▸ Your task: In your answer, print every record exactly as it is written.

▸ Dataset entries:
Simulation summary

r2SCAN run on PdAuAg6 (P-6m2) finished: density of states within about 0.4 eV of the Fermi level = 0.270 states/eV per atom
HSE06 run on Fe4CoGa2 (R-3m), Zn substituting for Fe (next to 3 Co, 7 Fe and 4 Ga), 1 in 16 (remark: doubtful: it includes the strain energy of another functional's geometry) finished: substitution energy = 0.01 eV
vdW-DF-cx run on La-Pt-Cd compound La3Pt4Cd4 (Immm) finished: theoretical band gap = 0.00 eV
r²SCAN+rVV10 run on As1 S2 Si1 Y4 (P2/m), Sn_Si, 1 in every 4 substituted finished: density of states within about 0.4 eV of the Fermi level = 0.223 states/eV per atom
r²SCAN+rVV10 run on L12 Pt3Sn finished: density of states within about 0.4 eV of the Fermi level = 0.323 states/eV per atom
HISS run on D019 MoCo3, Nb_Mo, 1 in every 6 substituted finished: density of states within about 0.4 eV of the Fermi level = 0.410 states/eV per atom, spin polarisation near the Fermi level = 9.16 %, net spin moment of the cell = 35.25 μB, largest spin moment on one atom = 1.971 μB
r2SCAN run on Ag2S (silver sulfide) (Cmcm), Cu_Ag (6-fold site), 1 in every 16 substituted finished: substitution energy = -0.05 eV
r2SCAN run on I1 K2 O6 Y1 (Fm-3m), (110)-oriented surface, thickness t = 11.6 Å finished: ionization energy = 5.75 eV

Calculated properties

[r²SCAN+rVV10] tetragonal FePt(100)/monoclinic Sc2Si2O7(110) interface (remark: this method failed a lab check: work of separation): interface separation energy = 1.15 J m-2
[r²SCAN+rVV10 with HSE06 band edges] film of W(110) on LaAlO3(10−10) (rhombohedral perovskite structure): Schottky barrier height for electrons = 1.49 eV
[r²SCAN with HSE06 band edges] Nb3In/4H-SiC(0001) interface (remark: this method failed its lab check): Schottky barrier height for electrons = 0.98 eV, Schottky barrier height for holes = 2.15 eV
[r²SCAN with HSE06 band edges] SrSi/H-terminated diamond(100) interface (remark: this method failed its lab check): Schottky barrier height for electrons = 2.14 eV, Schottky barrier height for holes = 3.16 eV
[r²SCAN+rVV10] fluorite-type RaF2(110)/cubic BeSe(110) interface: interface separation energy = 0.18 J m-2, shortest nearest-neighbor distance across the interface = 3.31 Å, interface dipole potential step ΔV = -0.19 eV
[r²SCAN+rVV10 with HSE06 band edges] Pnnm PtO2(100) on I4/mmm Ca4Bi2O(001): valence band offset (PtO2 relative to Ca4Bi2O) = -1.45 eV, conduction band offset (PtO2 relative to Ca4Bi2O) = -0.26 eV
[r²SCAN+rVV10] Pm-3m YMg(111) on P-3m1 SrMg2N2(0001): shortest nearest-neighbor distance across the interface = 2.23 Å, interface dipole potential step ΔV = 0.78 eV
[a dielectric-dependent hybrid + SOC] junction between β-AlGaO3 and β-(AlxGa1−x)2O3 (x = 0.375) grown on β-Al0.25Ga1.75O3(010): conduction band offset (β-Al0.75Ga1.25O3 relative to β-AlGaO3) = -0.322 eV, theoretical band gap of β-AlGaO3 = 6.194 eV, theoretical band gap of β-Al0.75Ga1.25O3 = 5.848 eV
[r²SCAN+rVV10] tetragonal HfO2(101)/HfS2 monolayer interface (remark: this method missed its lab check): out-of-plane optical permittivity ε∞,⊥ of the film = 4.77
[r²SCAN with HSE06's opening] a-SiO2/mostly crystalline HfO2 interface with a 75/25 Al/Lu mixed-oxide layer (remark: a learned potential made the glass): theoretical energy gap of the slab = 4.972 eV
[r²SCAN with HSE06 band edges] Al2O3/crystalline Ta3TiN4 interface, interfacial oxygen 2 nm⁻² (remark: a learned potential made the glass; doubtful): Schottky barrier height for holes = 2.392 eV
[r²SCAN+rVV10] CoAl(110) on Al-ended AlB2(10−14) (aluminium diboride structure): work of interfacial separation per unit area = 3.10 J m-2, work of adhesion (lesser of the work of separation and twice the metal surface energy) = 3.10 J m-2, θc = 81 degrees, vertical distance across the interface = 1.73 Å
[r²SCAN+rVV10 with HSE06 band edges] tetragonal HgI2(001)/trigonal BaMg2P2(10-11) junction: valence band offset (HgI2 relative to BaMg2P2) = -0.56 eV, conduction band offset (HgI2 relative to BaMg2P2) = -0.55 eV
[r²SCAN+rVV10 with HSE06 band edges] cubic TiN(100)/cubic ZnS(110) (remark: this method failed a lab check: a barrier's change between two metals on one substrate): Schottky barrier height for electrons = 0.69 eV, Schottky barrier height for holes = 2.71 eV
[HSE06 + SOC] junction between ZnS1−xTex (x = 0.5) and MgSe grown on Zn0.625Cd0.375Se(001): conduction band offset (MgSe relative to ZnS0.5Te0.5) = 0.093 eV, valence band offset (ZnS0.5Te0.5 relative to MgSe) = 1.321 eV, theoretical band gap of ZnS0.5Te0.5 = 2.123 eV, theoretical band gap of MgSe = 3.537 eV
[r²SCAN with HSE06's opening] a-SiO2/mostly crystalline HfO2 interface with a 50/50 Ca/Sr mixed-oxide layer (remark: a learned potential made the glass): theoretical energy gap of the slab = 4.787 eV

▸ Solution to the exercise:
Simulation summary

r2SCAN run on PdAuAg6 (P-6m2) finished: density of states within about 0.4 eV of the Fermi level = 0.270 states/eV per atom
HSE06 run on Fe4CoGa2 (R-3m), Zn substituting for Fe (next to 3 Co, 7 Fe and 4 Ga), 1 in 16 (remark: doubtful: it includes the strain energy of another functional's geometry) finished: substitution energy = 0.01 eV
vdW-DF-cx run on La-Pt-Cd compound La3Pt4Cd4 (Immm) finished: theoretical band gap = 0.00 eV
r²SCAN+rVV10 run on As1 S2 Si1 Y4 (P2/m), Sn_Si, 1 in every 4 substituted finished: density of states within about 0.4 eV of the Fermi level = 0.223 states/eV per atom
r²SCAN+rVV10 run on L12 Pt3Sn finished: density of states within about 0.4 eV of the Fermi level = 0.323 states/eV per atom
HISS run on D019 MoCo3, Nb_Mo, 1 in every 6 substituted finished: density of states within about 0.4 eV of the Fermi level = 0.410 states/eV per atom, spin polarisation near the Fermi level = 9.16 %, net spin moment of the cell = 35.25 μB, largest spin moment on one atom = 1.971 μB
r2SCAN run on Ag2S (silver sulfide) (Cmcm), Cu_Ag (6-fold site), 1 in every 16 substituted finished: substitution energy = -0.05 eV
r2SCAN run on I1 K2 O6 Y1 (Fm-3m), (110)-oriented surface, thickness t = 11.6 Å finished: ionization energy = 5.75 eV

Calculated properties

[r²SCAN+rVV10] tetragonal FePt(100)/monoclinic Sc2Si2O7(110) interface (remark: this method failed a lab check: work of separation): interface separation energy = 1.15 J m-2
[r²SCAN+rVV10 with HSE06 band edges] film of W(110) on LaAlO3(10−10) (rhombohedral perovskite structure): Schottky barrier height for electrons = 1.49 eV
[r²SCAN with HSE06 band edges] Nb3In/4H-SiC(0001) interface (remark: this method failed its lab check): Schottky barrier height for electrons = 0.98 eV, Schottky barrier height for holes = 2.15 eV
[r²SCAN with HSE06 band edges] SrSi/H-terminated diamond(100) interface (remark: this method failed its lab check): Schottky barrier height for electrons = 2.14 eV, Schottky barrier height for holes = 3.16 eV
[r²SCAN+rVV10] fluorite-type RaF2(110)/cubic BeSe(110) interface: interface separation energy = 0.18 J m-2, shortest nearest-neighbor distance across the interface = 3.31 Å, interface dipole potential step ΔV = -0.19 eV
[r²SCAN+rVV10 with HSE06 band edges] Pnnm PtO2(100) on I4/mmm Ca4Bi2O(001): valence band offset (PtO2 relative to Ca4Bi2O) = -1.45 eV, conduction band offset (PtO2 relative to Ca4Bi2O) = -0.26 eV
[r²SCAN+rVV10] Pm-3m YMg(111) on P-3m1 SrMg2N2(0001): shortest nearest-neighbor distance across the interface = 2.23 Å, interface dipole potential step ΔV = 0.78 eV
[a dielectric-dependent hybrid + SOC] junction between β-AlGaO3 and β-(AlxGa1−x)2O3 (x = 0.375) grown on β-Al0.25Ga1.75O3(010): conduction band offset (β-Al0.75Ga1.25O3 relative to β-AlGaO3) = -0.322 eV, theoretical band gap of β-AlGaO3 = 6.194 eV, theoretical band gap of β-Al0.75Ga1.25O3 = 5.848 eV
[r²SCAN+rVV10] tetragonal HfO2(101)/HfS2 monolayer interface (remark: this method missed its lab check): out-of-plane optical permittivity ε∞,⊥ of the film = 4.77
[r²SCAN with HSE06's opening] a-SiO2/mostly crystalline HfO2 interface with a 75/25 Al/Lu mixed-oxide layer (remark: a learned potential made the glass): theoretical energy gap of the slab = 4.972 eV
[r²SCAN with HSE06 band edges] Al2O3/crystalline Ta3TiN4 interface, interfacial oxygen 2 nm⁻² (remark: a learned potential made the glass; doubtful): Schottky barrier height for holes = 2.392 eV
[r²SCAN+rVV10] CoAl(110) on Al-ended AlB2(10−14) (aluminium diboride structure): work of interfacial separation per unit area = 3.10 J m-2, work of adhesion (lesser of the work of separation and twice the metal surface energy) = 3.10 J m-2, θc = 81 degrees, vertical distance across the interface = 1.73 Å
[r²SCAN+rVV10 with HSE06 band edges] tetragonal HgI2(001)/trigonal BaMg2P2(10-11) junction: valence band offset (HgI2 relative to BaMg2P2) = -0.56 eV, conduction band offset (HgI2 relative to BaMg2P2) = -0.55 eV
[r²SCAN+rVV10 with HSE06 band edges] cubic TiN(100)/cubic ZnS(110) (remark: this method failed a lab check: a barrier's change between two metals on one substrate): Schottky barrier height for electrons = 0.69 eV, Schottky barrier height for holes = 2.71 eV
[HSE06 + SOC] junction between ZnS1−xTex (x = 0.5) and MgSe grown on Zn0.625Cd0.375Se(001): conduction band offset (MgSe relative to ZnS0.5Te0.5) = 0.093 eV, valence band offset (ZnS0.5Te0.5 relative to MgSe) = 1.321 eV, theoretical band gap of ZnS0.5Te0.5 = 2.123 eV, theoretical band gap of MgSe = 3.537 eV
[r²SCAN with HSE06's opening] a-SiO2/mostly crystalline HfO2 interface with a 50/50 Ca/Sr mixed-oxide layer (remark: a learned potential made the glass): theoretical energy gap of the slab = 4.787 eV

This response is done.